### ASSIGNMENT
When you reach the line containing "Compound & System" in the records below, start copying exactly, and stop once you have copied the line containing "bare copper(111) &".

[Collected data]

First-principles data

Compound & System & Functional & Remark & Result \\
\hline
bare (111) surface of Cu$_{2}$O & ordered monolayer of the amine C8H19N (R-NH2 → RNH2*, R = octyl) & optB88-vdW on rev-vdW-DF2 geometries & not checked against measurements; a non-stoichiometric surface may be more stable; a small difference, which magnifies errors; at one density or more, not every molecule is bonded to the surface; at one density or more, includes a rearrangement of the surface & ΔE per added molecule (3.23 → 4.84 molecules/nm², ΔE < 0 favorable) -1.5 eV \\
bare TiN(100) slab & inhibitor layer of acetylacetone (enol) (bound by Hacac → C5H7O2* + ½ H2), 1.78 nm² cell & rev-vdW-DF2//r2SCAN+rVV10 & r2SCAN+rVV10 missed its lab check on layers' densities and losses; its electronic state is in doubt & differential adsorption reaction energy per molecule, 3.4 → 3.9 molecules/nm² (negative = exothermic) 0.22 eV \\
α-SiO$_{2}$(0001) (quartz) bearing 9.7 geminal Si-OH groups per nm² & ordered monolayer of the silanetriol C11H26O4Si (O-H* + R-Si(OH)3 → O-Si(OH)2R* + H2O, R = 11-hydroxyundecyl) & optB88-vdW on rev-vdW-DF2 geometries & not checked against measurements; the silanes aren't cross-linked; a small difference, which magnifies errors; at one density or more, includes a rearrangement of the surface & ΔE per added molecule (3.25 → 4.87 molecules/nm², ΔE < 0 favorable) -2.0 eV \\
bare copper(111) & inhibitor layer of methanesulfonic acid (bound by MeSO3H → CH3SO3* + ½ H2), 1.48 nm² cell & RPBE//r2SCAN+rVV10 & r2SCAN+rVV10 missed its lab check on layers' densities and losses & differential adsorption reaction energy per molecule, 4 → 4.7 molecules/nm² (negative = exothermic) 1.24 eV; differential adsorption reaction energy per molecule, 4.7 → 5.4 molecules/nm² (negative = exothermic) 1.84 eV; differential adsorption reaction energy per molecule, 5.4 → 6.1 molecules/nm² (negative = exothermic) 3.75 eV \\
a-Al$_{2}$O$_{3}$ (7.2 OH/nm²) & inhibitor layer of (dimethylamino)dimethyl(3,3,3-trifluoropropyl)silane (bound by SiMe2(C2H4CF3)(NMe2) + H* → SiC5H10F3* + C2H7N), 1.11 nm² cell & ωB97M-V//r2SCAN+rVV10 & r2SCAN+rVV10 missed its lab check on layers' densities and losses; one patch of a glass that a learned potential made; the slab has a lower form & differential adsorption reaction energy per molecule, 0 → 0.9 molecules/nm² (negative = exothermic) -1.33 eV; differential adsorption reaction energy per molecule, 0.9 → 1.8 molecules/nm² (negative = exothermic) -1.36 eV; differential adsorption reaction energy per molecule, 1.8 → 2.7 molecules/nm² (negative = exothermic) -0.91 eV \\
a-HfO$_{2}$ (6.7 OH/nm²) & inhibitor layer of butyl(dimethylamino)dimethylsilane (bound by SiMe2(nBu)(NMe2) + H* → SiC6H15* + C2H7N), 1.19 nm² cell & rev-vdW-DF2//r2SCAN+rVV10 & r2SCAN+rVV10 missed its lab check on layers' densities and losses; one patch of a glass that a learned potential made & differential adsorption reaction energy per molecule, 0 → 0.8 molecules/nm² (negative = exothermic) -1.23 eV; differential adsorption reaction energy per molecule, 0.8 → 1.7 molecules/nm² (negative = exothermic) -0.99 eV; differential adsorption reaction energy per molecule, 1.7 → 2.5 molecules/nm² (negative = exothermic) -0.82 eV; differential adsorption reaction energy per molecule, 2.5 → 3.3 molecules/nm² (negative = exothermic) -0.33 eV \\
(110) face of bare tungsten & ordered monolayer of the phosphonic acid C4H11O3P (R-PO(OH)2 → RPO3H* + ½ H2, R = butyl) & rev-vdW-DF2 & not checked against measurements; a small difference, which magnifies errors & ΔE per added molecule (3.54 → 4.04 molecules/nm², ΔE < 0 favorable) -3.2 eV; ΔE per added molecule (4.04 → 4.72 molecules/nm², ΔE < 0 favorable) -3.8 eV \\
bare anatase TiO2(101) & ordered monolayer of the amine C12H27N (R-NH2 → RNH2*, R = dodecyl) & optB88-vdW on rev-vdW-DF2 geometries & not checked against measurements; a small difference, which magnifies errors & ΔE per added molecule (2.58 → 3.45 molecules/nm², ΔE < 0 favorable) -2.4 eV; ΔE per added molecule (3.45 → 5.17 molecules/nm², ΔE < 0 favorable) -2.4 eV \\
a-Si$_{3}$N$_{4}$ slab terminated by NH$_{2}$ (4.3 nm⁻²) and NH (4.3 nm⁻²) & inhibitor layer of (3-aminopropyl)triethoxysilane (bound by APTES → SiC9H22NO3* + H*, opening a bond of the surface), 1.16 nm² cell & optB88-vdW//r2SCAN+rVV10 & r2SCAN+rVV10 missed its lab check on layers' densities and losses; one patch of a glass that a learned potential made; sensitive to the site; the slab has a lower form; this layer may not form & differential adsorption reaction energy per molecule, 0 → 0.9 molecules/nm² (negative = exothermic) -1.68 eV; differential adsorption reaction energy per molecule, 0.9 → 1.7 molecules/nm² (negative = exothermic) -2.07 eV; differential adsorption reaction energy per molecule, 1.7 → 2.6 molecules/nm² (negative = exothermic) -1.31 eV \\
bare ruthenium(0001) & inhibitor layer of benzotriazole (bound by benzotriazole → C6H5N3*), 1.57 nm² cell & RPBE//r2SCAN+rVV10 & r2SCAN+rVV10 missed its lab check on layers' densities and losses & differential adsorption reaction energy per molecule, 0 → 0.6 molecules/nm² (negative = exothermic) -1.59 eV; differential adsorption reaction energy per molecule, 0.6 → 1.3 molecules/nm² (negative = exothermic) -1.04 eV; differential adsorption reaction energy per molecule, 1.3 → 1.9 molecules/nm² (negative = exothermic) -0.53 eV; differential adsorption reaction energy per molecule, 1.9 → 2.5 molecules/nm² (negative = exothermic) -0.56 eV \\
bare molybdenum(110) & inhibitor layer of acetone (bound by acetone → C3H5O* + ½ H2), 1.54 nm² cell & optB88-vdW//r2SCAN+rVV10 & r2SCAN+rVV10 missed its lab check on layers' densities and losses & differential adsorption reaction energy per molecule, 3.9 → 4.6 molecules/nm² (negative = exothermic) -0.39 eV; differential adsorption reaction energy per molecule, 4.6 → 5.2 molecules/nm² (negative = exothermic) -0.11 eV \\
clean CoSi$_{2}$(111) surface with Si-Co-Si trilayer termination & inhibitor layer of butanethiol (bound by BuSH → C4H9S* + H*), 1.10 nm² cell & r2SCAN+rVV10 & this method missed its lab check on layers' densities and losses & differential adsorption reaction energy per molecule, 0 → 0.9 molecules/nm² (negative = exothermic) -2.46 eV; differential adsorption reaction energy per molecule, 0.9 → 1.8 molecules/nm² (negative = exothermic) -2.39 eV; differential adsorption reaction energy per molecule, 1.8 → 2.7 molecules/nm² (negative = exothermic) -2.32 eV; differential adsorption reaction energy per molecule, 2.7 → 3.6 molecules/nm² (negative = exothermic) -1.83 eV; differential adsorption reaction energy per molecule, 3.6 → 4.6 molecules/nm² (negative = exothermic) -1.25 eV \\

### REPLY
Compound & System & Functional & Remark & Result \\
\hline
bare (111) surface of Cu$_{2}$O & ordered monolayer of the amine C8H19N (R-NH2 → RNH2*, R = octyl) & optB88-vdW on rev-vdW-DF2 geometries & not checked against measurements; a non-stoichiometric surface may be more stable; a small difference, which magnifies errors; at one density or more, not every molecule is bonded to the surface; at one density or more, includes a rearrangement of the surface & ΔE per added molecule (3.23 → 4.84 molecules/nm², ΔE < 0 favorable) -1.5 eV \\
bare TiN(100) slab & inhibitor layer of acetylacetone (enol) (bound by Hacac → C5H7O2* + ½ H2), 1.78 nm² cell & rev-vdW-DF2//r2SCAN+rVV10 & r2SCAN+rVV10 missed its lab check on layers' densities and losses; its electronic state is in doubt & differential adsorption reaction energy per molecule, 3.4 → 3.9 molecules/nm² (negative = exothermic) 0.22 eV \\
α-SiO$_{2}$(0001) (quartz) bearing 9.7 geminal Si-OH groups per nm² & ordered monolayer of the silanetriol C11H26O4Si (O-H* + R-Si(OH)3 → O-Si(OH)2R* + H2O, R = 11-hydroxyundecyl) & optB88-vdW on rev-vdW-DF2 geometries & not checked against measurements; the silanes aren't cross-linked; a small difference, which magnifies errors; at one density or more, includes a rearrangement of the surface & ΔE per added molecule (3.25 → 4.87 molecules/nm², ΔE < 0 favorable) -2.0 eV \\
bare copper(111) & inhibitor layer of methanesulfonic acid (bound by MeSO3H → CH3SO3* + ½ H2), 1.48 nm² cell & RPBE//r2SCAN+rVV10 & r2SCAN+rVV10 missed its lab check on layers' densities and losses & differential adsorption reaction energy per molecule, 4 → 4.7 molecules/nm² (negative = exothermic) 1.24 eV; differential adsorption reaction energy per molecule, 4.7 → 5.4 molecules/nm² (negative = exothermic) 1.84 eV; differential adsorption reaction energy per molecule, 5.4 → 6.1 molecules/nm² (negative = exothermic) 3.75 eV \\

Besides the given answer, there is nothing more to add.